_Directions for this task_
In the records, each line holding "r²SCAN" must be reported.

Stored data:
Calculated results with some random noise added

Within approximate HSE06, the H interstitial next to the H interstitial in TeZn is found to have a binding energy E_b for H_i′ + H_i^• → (H_i-H_i)^× (positive if bound) of 3.05 eV.
Ge at the Si position next to an O self-interstitial in alpha-quartz O2Si (P3_221, No. 154) was studied in approximate HSE06, where its binding energy E_b for Ge_Si^× + O_i^• → (Ge_Si-O_i)^• (positive if bound) equals 0.43 eV.
Within approximate HSE06, W at the Hf position next to the H interstitial in ordered Hf0.5Zr0.5O2 (Pc, No. 7) (an ordered alloy) is found to have a binding energy E_b for Fermi level at the host's own trapped hole's level (positive if bound) of -0.49 eV.
Hf at the Al position next to N at the O position in rhombohedral AlLaO3 was studied in approximate HSE06, where its binding energy E_b for neutral pair from neutral constituents (positive if bound) equals 3.63 eV.
Within approximate HSE06, Ca at the Al position next to Zn at the Al position in AlN is found to have a binding energy E_b for Ca_Al′ + Zn_Al′ → (Ca_Al-Zn_Al)′′ (positive if bound) of -0.36 eV.
Within approximate HSE06, a missing O atom next to a missing O atom in bromellite (BeO) is found to have a binding energy E_b for V_O^• + V_O^• → (V_O-V_O)^•• (positive if bound) of 0.31 eV.
Within approximate HSE06, antisite Si on the C sublattice next to Ti at the Si position in 4H-CSi (P6_3mc, No. 186) is found to have a binding energy E_b for Si_C^× + Ti_Si^× → (Si_C-Ti_Si)^× (positive if bound) of 0.41 eV.
Within approximate HSE06, Zn on Si's site next to Zn on Si's site in diamond cubic Si (Fd-3m) is found to have a binding energy E_b for neutral pair from neutral constituents (positive if bound) of 1.5 eV.
Zr at the Hf position next to an O self-interstitial in ferroelectric orthorhombic HfO2 was studied in approximate HSE06 (remark: the host may rearrange around Zr_Hf–O_i(+2); the host may rearrange around O_i(+2)), where its binding energy E_b for Zr_Hf^× + O_i^•• → (Zr_Hf-O_i)^•• (positive if bound) equals 0.17 eV.
Within approximate HSE06, C at the As position next to S at the As position in AsGa is found to have a binding energy E_b for C_As′ + S_As^• → (C_As-S_As)^× (positive if bound) of 0.13 eV.
Ag at the Zn position next to N at the O position in OZn was studied in approximate HSE06 (remark: the host may rearrange around N_O(+3)), where its binding energy E_b for Ag_Zn^× + N_O^••• → (Ag_Zn-N_O)^••• (positive if bound) equals 1.54 eV.
Ge at the Y position next to an O self-interstitial in cubic O3Y2 (Ia-3, No. 206) was studied in approximate HSE06 (remark: some electrons of Ge_Y(-3) may be the host's own), where its binding energy E_b for Fermi energy at the conduction band edge (positive if bound) equals -0.98 eV.
Antisite Si on the N sublattice next to the H interstitial in β-N4Si3 was studied in approximate HSE06, where its binding energy E_b for Fermi energy at mid-gap (positive if bound) equals 1.34 eV.
Within approximate HSE06, Fe at the Ga position next to the F interstitial in GaN (remark: Fe_Ga–F_i can rearrange into a lower defect; F_i can rearrange into a lower defect) is found to have a binding energy E_b for neutral pair from neutral constituents (positive if bound) of 0.42 eV.
Within approximate HSE06, C on O's site next to N on O's site in α-Al2O3 (R-3c) is found to have a binding energy E_b for C_O^× + N_O^× → (C_O-N_O)^× (positive if bound) of 2.5 eV.
C at the O position next to a Ga self-interstitial in monoclinic Ga2O3 was studied in approximate HSE06, where its binding energy E_b for neutral pair from neutral constituents (positive if bound) equals 3.3 eV.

The following values are all machine-learning estimates of the named functional's results, rather than calculations or measurements. Some random noise has been added.

The ML-predicted HSE06 number for the neutral-state binding energy of the nearest-neighbour configuration of a single Hf interstitial and a single Zn interstitial in HfSiO4 is -0.1 eV.
With ML-predicted HSE06, the defect-pair binding energy for GeO2 (P3121) with substitutional Cr on the Ge site sitting right next to one H atom in place of a host O atom (remark: all defects neutral) is about 0.4 eV.
As for N substituting for Se next to the Zr adatom in monolayer WSe2, the pair binding energy (neutral charge states, negative if unbound) with ML-predicted HSE06 comes out at 2.52 eV.
The ML-predicted HSE06 prediction for the pair binding energy (energy of the isolated neutral defects minus that of the neutral pair) of the nearest-neighbour pair of P on the W sublattice and the Mg-on-W substitution in bulk 2H-WSe2 is 1.1 eV.
Here the pair binding energy for WS2 (P63/mmc) with an extra Pd atom between lattice sites sitting right next to one Sc atom in an interstitial position (remark: all defects neutral) is given by ML-predicted HSE06 as 0.79 eV.
Turning to a single Ce vacancy and the Sc_i defect side by side in fluorite CeO2, the ML-predicted HSE06 complex binding energy (sum of the two neutral formation energies minus that of the neutral pair) amounts to 7.8 eV.
Next is fluorite CeO2 with interstitial Fe sitting right next to the Se-on-O substitution, where ML-predicted HSE06 puts the defect-pair binding energy (all species neutral, positive for attraction) at about 0.7 eV.
Property: binding energy (cost of moving the two defects far apart, all species neutral); system: Fe at an interstitial site and one Sb atom in place of a host Al atom side by side in α-Al2O3; ML-predicted HSE06 value: about 1.17 eV.
For the neutral binding energy (referenced to the two isolated neutral defects, positive if pairing is favoured) of Ti substituting for Y next to the P_Y substitutional defect in Y2O3 (Ia-3), ML-predicted HSE06 yields 1.2 eV.

Neither calculated nor measured, every value below is a machine-learned model's estimate of what the named method would find. Some random noise has been added.

As for one zinc atom in place of a host Ge atom at the plane of contact between Ta (bcc) and Ge(111) (remark: an idealized interface), the segregation energy (negative when the best interface site is more stable than a site inside the semiconductor) with ML-r²SCAN comes out at -0.1 eV.
In ML-r²SCAN, the interfacial segregation energy associated with an extra boron atom between lattice sites at the interface that Si(111) forms with Nb3Ge (remark: an idealized interface) is about -3.77 eV.
Using ML-r²SCAN, we find that the interface segregation energy for nitrogen at a site normally held by Ge placed at the ZrSi2-on-Ge(100) interface (remark: an idealized interface) is -3.6 eV.
If ML-r²SCAN is used for sulfur substituting for Si at the junction of Mo3Ga and Si(110) (remark: an idealized interface), the resulting interface segregation energy is -2.7 eV.
With exchange and correlation described by ML-r²SCAN, the bulk-to-interface segregation energy for an interstitial carbon atom at the boundary between Si(100) and a film of Ta0.7Ga0.3O2.2 (remark: an idealized interface; a learned potential made the glass) is about -2.75 eV.
The ML-r²SCAN functional places the interface segregation energy for an extra manganese atom between lattice sites at the junction of RhGe and Ge(100) (remark: an idealized interface) at -3.1 eV.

_Answer_
As for one zinc atom in place of a host Ge atom at the plane of contact between Ta (bcc) and Ge(111) (remark: an idealized interface), the segregation energy (negative when the best interface site is more stable than a site inside the semiconductor) with ML-r²SCAN comes out at -0.1 eV.
In ML-r²SCAN, the interfacial segregation energy associated with an extra boron atom between lattice sites at the interface that Si(111) forms with Nb3Ge (remark: an idealized interface) is about -3.77 eV.
Using ML-r²SCAN, we find that the interface segregation energy for nitrogen at a site normally held by Ge placed at the ZrSi2-on-Ge(100) interface (remark: an idealized interface) is -3.6 eV.
If ML-r²SCAN is used for sulfur substituting for Si at the junction of Mo3Ga and Si(110) (remark: an idealized interface), the resulting interface segregation energy is -2.7 eV.
With exchange and correlation described by ML-r²SCAN, the bulk-to-interface segregation energy for an interstitial carbon atom at the boundary between Si(100) and a film of Ta0.7Ga0.3O2.2 (remark: an idealized interface; a learned potential made the glass) is about -2.75 eV.
The ML-r²SCAN functional places the interface segregation energy for an extra manganese atom between lattice sites at the junction of RhGe and Ge(100) (remark: an idealized interface) at -3.1 eV.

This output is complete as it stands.